• _WORK TASK_
Write out, unaltered, each line from the top of the records below down to the line where "Al 3.454 2.624 11.105" appears, that line included.

━━ TASK INPUT ━━

Relaxed surfaces of ScInAl2O6 (P21/m)

Miller indices refer to the conventional cell with roughly a = 5.2 Å, b = 7.2 Å, c = 5.0 Å, beta = 90.2°. A slab's termination, or an adsorbate's site, needn't be the most stable one. Unless it was free, the lattice is the bulk crystal's, which may come from another functional.

A (12-1) slab (12 Al, 6 In, 36 O and 6 Sc atoms), relaxed in r2SCAN:
60
Lattice="7.2419 0 0 0.3346 10.2639 0 0 0 22.2099" pbc="T T F"
O 0.578 3.65 7.539
O 3.34 1.658 7.671
O 3.928 6.877 7.653
O 0.316 8.545 7.669
O 5.535 10.009 7.961
O 5.371 4.601 8.336
Sc 5.566 7.946 8.303
In 2.1 7.807 8.362
In 5.052 2.546 8.466
Sc 1.612 2.45 8.584
Al 7.26 4.952 8.579
Al 3.678 5.325 8.623
Al 7.271 10.118 8.571
Al 3.562 0.168 8.697
O 1.785 5.715 8.653
O 1.65 0.009 8.852
O 6.829 1.632 9.148
O 3.145 3.681 9.47
O 6.626 6.588 9.516
O 4.068 8.761 9.545
O 4.099 1.17 10.123
O 0.272 4.154 10.216
O 6.953 9.341 10.2
O 3.866 6.086 10.277
O 1.8 7.703 10.54
Sc 1.892 5.402 10.81
O 1.616 2.006 10.948
Al 3.454 2.624 11.105
Al 7.075 2.624 11.105
In 5.645 5.325 11.101
Al 3.621 7.756 11.105
Al 7.242 7.756 11.105
In 1.597 10.187 11.109
O 5.292 3.242 11.262
Sc 5.35 10.11 11.4
O 5.442 7.809 11.67
O 3.376 9.426 11.933
O 6.636 1.094 11.994
O 0.289 6.171 12.01
O 2.809 4.079 12.087
O 3.762 1.567 12.74
O 3.174 6.751 12.665
O 0.615 8.924 12.694
O 7.32 3.617 13.062
O 5.258 5.239 13.358
Al 3.345 5.08 13.513
Al 6.89 0.296 13.63
Sc 5.295 2.798 13.626
Al 7.213 5.394 13.639
O 5.457 9.798 13.557
Al 3.564 10.187 13.587
In 1.855 2.702 13.744
In 5.142 7.705 13.848
O 1.537 0.647 13.874
Sc 1.676 7.566 13.907
O 1.707 5.503 14.249
O 3.567 3.59 14.539
O 6.926 6.967 14.541
O 3.314 8.635 14.557
O 6.329 1.598 14.671

A (12-1) slab with F added as an adsorbate (12 Al, 1 F, 6 In, 36 O and 6 Sc atoms, net moment 1 μB), relaxed in r2SCAN with the first 35 atoms held:
61
Lattice="7.2419 0 0 0.3346 10.2639 0 0 0 22.2099" pbc="T T F"
O 0.578 3.65 6.289
O 3.34 1.658 6.421
O 3.928 6.877 6.403
O 0.316 8.545 6.419
O 5.535 10.009 6.711
O 5.371 4.601 7.086
In 2.1 7.807 7.112
Sc 5.566 7.946 7.053
In 5.052 2.546 7.216
Sc 1.612 2.45 7.334
Al 7.26 4.952 7.329
Al 7.271 10.118 7.321
Al 3.562 0.168 7.447
Al 3.678 5.325 7.373
O 1.785 5.715 7.403
O 1.65 0.009 7.602
O 6.829 1.632 7.898
O 3.145 3.681 8.22
O 6.626 6.588 8.266
O 4.068 8.761 8.295
O 4.099 1.17 8.873
O 0.272 4.154 8.966
O 3.866 6.086 9.027
O 6.953 9.341 8.95
O 1.8 7.703 9.29
Sc 1.892 5.402 9.56
O 1.616 2.006 9.698
Al 3.454 2.624 9.855
Al 7.075 2.624 9.855
In 5.645 5.325 9.851
Al 3.621 7.756 9.855
Al 7.242 7.756 9.855
In 1.597 10.187 9.859
O 5.292 3.242 10.012
Sc 5.35 10.11 10.15
O 5.441 7.859 10.474
O 6.629 1.085 10.732
O 0.283 6.16 10.733
O 3.388 9.468 10.675
O 2.851 4.096 10.874
O 3.142 6.779 11.409
O 3.772 1.586 11.469
O 0.664 8.935 11.469
O 7.266 3.53 11.838
O 5.315 5.134 12.007
Sc 5.223 2.889 12.249
Al 3.166 0.007 12.316
Al 6.965 0.242 12.309
Al 7.164 5.398 12.36
O 5.483 9.871 12.38
In 1.901 2.859 12.455
Al 3.422 5.202 12.459
O 1.494 0.796 12.602
Sc 1.708 7.521 12.727
In 5.066 7.75 12.733
O 1.625 5.379 12.962
O 6.919 6.991 13.24
O 3.649 3.574 13.309
O 3.227 8.801 13.287
O 6.2 1.431 13.439
F 3.911 6.286 13.838

A (12-1) slab with F added as an adsorbate (12 Al, 1 F, 6 In, 36 O and 6 Sc atoms, net moment 1 μB), relaxed in r2SCAN with the first 35 atoms held:
61
Lattice="7.2419 0 0 0.3346 10.2639 0 0 0 22.2099" pbc="T T F"
O 0.578 3.65 6.289
O 3.34 1.658 6.421
O 3.928 6.877 6.403
O 0.316 8.545 6.419
O 5.535 10.009 6.711
O 5.371 4.601 7.086
In 2.1 7.807 7.112
Sc 5.566 7.946 7.053
In 5.052 2.546 7.216
Sc 1.612 2.45 7.334
Al 7.26 4.952 7.329
Al 7.271 10.118 7.321
Al 3.562 0.168 7.447
Al 3.678 5.325 7.373
O 1.785 5.715 7.403
O 1.65 0.009 7.602
O 6.829 1.632 7.898
O 3.145 3.681 8.22
O 6.626 6.588 8.266
O 4.068 8.761 8.295
O 4.099 1.17 8.873
O 0.272 4.154 8.966
O 3.866 6.086 9.027
O 6.953 9.341 8.95
O 1.8 7.703 9.29
Sc 1.892 5.402 9.56
O 1.616 2.006 9.698
Al 3.454 2.624 9.855
Al 7.075 2.624 9.855
In 5.645 5.325 9.851
Al 3.621 7.756 9.855
Al 7.242 7.756 9.855
In 1.597 10.187 9.859
O 5.292 3.242 10.012
Sc 5.35 10.11 10.15
O 5.443 7.806 10.429
O 6.605 1.109 10.736
O 3.395 9.446 10.737
O 2.787 4.08 10.847
O 0.289 6.133 10.77
O 3.768 1.633 11.439
O 3.164 6.747 11.388
O 0.592 8.872 11.399
O 7.313 3.539 12.064
O 5.266 5.207 12.061
Al 3.327 5.119 12.238
Al 6.915 0.2 12.279
Sc 5.208 2.854 12.337
O 5.516 9.816 12.329
Al 7.222 5.379 12.428
O 1.427 0.621 12.483
Al 3.596 10.252 12.53
In 1.979 2.624 12.595
In 5.146 7.712 12.605
Sc 1.69 7.567 12.652
O 1.719 5.537 13.014
O 3.618 3.685 13.29
O 6.91 6.955 13.3
O 3.331 8.572 13.309
O 6.317 1.47 13.463
F 3.48 1.032 13.91

A (12-1) slab with F added as an adsorbate (12 Al, 1 F, 6 In, 36 O and 6 Sc atoms, net moment 1 μB), relaxed in r2SCAN with the first 35 atoms held:
61
Lattice="7.2419 0 0 0.3346 10.2639 0 0 0 22.2099" pbc="T T F"
O 0.578 3.65 6.289
O 3.34 1.658 6.421
O 3.928 6.877 6.403
O 0.316 8.545 6.419
O 5.535 10.009 6.711
O 5.371 4.601 7.086
In 2.1 7.807 7.112
Sc 5.566 7.946 7.053
In 5.052 2.546 7.216
Sc 1.612 2.45 7.334
Al 7.26 4.952 7.329
Al 7.271 10.118 7.321
Al 3.562 0.168 7.447
Al 3.678 5.325 7.373
O 1.785 5.715 7.403
O 1.65 0.009 7.602
O 6.829 1.632 7.898
O 3.145 3.681 8.22
O 6.626 6.588 8.266
O 4.068 8.761 8.295
O 4.099 1.17 8.873
O 0.272 4.154 8.966
O 3.866 6.086 9.027
O 6.953 9.341 8.95
O 1.8 7.703 9.29
Sc 1.892 5.402 9.56
O 1.616 2.006 9.698
Al 3.454 2.624 9.855
Al 7.075 2.624 9.855
In 5.645 5.325 9.851
Al 3.621 7.756 9.855
Al 7.242 7.756 9.855
In 1.597 10.187 9.859
O 5.292 3.242 10.012
Sc 5.35 10.11 10.15
O 5.44 7.841 10.437
O 0.262 6.126 10.739
O 3.391 9.46 10.681
O 6.649 1.091 10.79
O 2.792 4.097 10.852
O 0.625 8.87 11.355
O 3.765 1.624 11.481
O 3.192 6.822 11.475
O 7.283 3.581 11.955
O 5.227 5.142 12.034
Sc 5.223 2.902 12.264
Al 3.312 5.166 12.27
O 5.442 9.879 12.347
Al 3.542 10.227 12.334
Al 7.191 5.397 12.388
Al 6.977 0.112 12.482
In 1.902 2.753 12.459
O 1.548 0.739 12.552
In 5.074 7.764 12.629
Sc 1.535 7.698 12.857
O 1.673 5.563 13.016
O 3.578 3.65 13.287
O 6.782 6.883 13.287
O 3.301 8.721 13.336
O 6.217 1.514 13.443
F 0.489 9.272 13.836

A (12-1) slab (12 Al, 6 In, 36 O and 6 Sc atoms), relaxed in HSE06+D4 with the first 35 atoms held:
60
Lattice="7.2419 0 0 0.3346 10.2639 0 0 0 22.2099" pbc="T T F"
O 0.578 3.65 6.289
O 3.34 1.658 6.421
O 3.928 6.877 6.403
O 0.316 8.545 6.419
O 5.535 10.009 6.711
O 5.371 4.601 7.086
In 2.1 7.807 7.112
Sc 5.566 7.946 7.053
In 5.052 2.546 7.216
Sc 1.612 2.45 7.334
Al 7.26 4.952 7.329
Al 7.271 10.118 7.321
Al 3.562 0.168 7.447
Al 3.678 5.325 7.373
O 1.785 5.715 7.403
O 1.65 0.009 7.602
O 6.829 1.632 7.898
O 3.145 3.681 8.22
O 6.626 6.588 8.266
O 4.068 8.761 8.295
O 4.099 1.17 8.873
O 0.272 4.154 8.966
O 3.866 6.086 9.027
O 6.953 9.341 8.95
O 1.8 7.703 9.29
Sc 1.892 5.402 9.56
O 1.616 2.006 9.698
Al 3.454 2.624 9.855
Al 7.075 2.624 9.855
In 5.645 5.325 9.851
Al 3.621 7.756 9.855
Al 7.242 7.756 9.855
In 1.597 10.187 9.859
O 5.292 3.242 10.012
Sc 5.35 10.11 10.15
O 5.442 7.815 10.416
O 6.636 1.09 10.723
O 0.289 6.17 10.741
O 3.375 9.431 10.664
O 2.805 4.08 10.82
O 3.173 6.748 11.397
O 0.617 8.928 11.433
O 3.766 1.568 11.475
O 7.324 3.616 11.797
O 5.259 5.234 12.079
Al 3.345 5.081 12.238
Sc 5.291 2.803 12.347
O 5.455 9.802 12.281
Al 3.56 10.188 12.31
Al 6.891 0.305 12.354
In 1.861 2.702 12.448
Al 7.214 5.394 12.363
O 1.538 0.658 12.592
Sc 1.68 7.561 12.619
In 5.152 7.721 12.573
O 1.707 5.513 12.968
O 3.56 3.59 13.25
O 6.923 6.969 13.252
O 3.319 8.629 13.266
O 6.322 1.603 13.382

A (12-1) slab with F added as an adsorbate (12 Al, 1 F, 6 In, 36 O and 6 Sc atoms, net moment 1 μB), relaxed in HSE06+D4 with the first 35 atoms held:
61
Lattice="7.2419 0 0 0.3346 10.2639 0 0 0 22.2099" pbc="T T F"
O 0.578 3.65 6.289
O 3.34 1.658 6.421
O 3.928 6.877 6.403
O 0.316 8.545 6.419
O 5.535 10.009 6.711
O 5.371 4.601 7.086
In 2.1 7.807 7.112
Sc 5.566 7.946 7.053
In 5.052 2.546 7.216
Sc 1.612 2.45 7.334
Al 7.26 4.952 7.329
Al 7.271 10.118 7.321
Al 3.562 0.168 7.447
Al 3.678 5.325 7.373
O 1.785 5.715 7.403
O 1.65 0.009 7.602
O 6.829 1.632 7.898
O 3.145 3.681 8.22
O 6.626 6.588 8.266
O 4.068 8.761 8.295
O 4.099 1.17 8.873
O 0.272 4.154 8.966
O 3.866 6.086 9.027
O 6.953 9.341 8.95
O 1.8 7.703 9.29
Sc 1.892 5.402 9.56
O 1.616 2.006 9.698
Al 3.454 2.624 9.855
Al 7.075 2.624 9.855
In 5.645 5.325 9.851
Al 3.621 7.756 9.855
Al 7.242 7.756 9.855
In 1.597 10.187 9.859
O 5.292 3.242 10.012
Sc 5.35 10.11 10.15
O 5.44 7.846 10.426
O 0.261 6.126 10.719
O 3.39 9.466 10.662
O 6.645 1.093 10.781
O 2.788 4.099 10.836
O 0.629 8.874 11.338
O 3.77 1.631 11.472
O 3.204 6.824 11.465
O 7.287 3.586 11.94
O 5.227 5.13 12.009
Sc 5.218 2.923 12.231
Al 3.309 5.169 12.249
O 5.441 9.883 12.314
Al 3.541 10.228 12.309
Al 6.97 0.118 12.45
In 1.904 2.752 12.416
Al 7.194 5.404 12.363
O 1.549 0.747 12.517
In 5.075 7.782 12.595
Sc 1.536 7.708 12.825
O 1.672 5.585 12.984
O 6.773 6.894 13.241
O 3.568 3.651 13.25
O 3.302 8.723 13.301
O 6.249 1.551 13.433
F 0.48 9.285 13.805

━━━

• _ANSWER SECTION_
Relaxed surfaces of ScInAl2O6 (P21/m)

Miller indices refer to the conventional cell with roughly a = 5.2 Å, b = 7.2 Å, c = 5.0 Å, beta = 90.2°. A slab's termination, or an adsorbate's site, needn't be the most stable one. Unless it was free, the lattice is the bulk crystal's, which may come from another functional.

A (12-1) slab (12 Al, 6 In, 36 O and 6 Sc atoms), relaxed in r2SCAN:
60
Lattice="7.2419 0 0 0.3346 10.2639 0 0 0 22.2099" pbc="T T F"
O 0.578 3.65 7.539
O 3.34 1.658 7.671
O 3.928 6.877 7.653
O 0.316 8.545 7.669
O 5.535 10.009 7.961
O 5.371 4.601 8.336
Sc 5.566 7.946 8.303
In 2.1 7.807 8.362
In 5.052 2.546 8.466
Sc 1.612 2.45 8.584
Al 7.26 4.952 8.579
Al 3.678 5.325 8.623
Al 7.271 10.118 8.571
Al 3.562 0.168 8.697
O 1.785 5.715 8.653
O 1.65 0.009 8.852
O 6.829 1.632 9.148
O 3.145 3.681 9.47
O 6.626 6.588 9.516
O 4.068 8.761 9.545
O 4.099 1.17 10.123
O 0.272 4.154 10.216
O 6.953 9.341 10.2
O 3.866 6.086 10.277
O 1.8 7.703 10.54
Sc 1.892 5.402 10.81
O 1.616 2.006 10.948
Al 3.454 2.624 11.105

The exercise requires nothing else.